* _TASK DESCRIPTION_
What is needed is every line, exactly as given, from the line containing "TiRuCN (space group" through the end of the data below.

---------- DATA PROVIDED

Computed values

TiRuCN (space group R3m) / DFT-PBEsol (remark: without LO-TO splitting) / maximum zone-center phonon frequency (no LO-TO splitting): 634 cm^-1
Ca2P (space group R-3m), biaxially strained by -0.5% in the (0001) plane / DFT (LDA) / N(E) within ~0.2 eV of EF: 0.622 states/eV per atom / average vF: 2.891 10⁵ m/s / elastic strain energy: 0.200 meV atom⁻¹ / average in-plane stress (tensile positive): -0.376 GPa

--------------------

* _YOUR SOLUTION_
TiRuCN (space group R3m) / DFT-PBEsol (remark: without LO-TO splitting) / maximum zone-center phonon frequency (no LO-TO splitting): 634 cm^-1
Ca2P (space group R-3m), biaxially strained by -0.5% in the (0001) plane / DFT (LDA) / N(E) within ~0.2 eV of EF: 0.622 states/eV per atom / average vF: 2.891 10⁵ m/s / elastic strain energy: 0.200 meV atom⁻¹ / average in-plane stress (tensile positive): -0.376 GPa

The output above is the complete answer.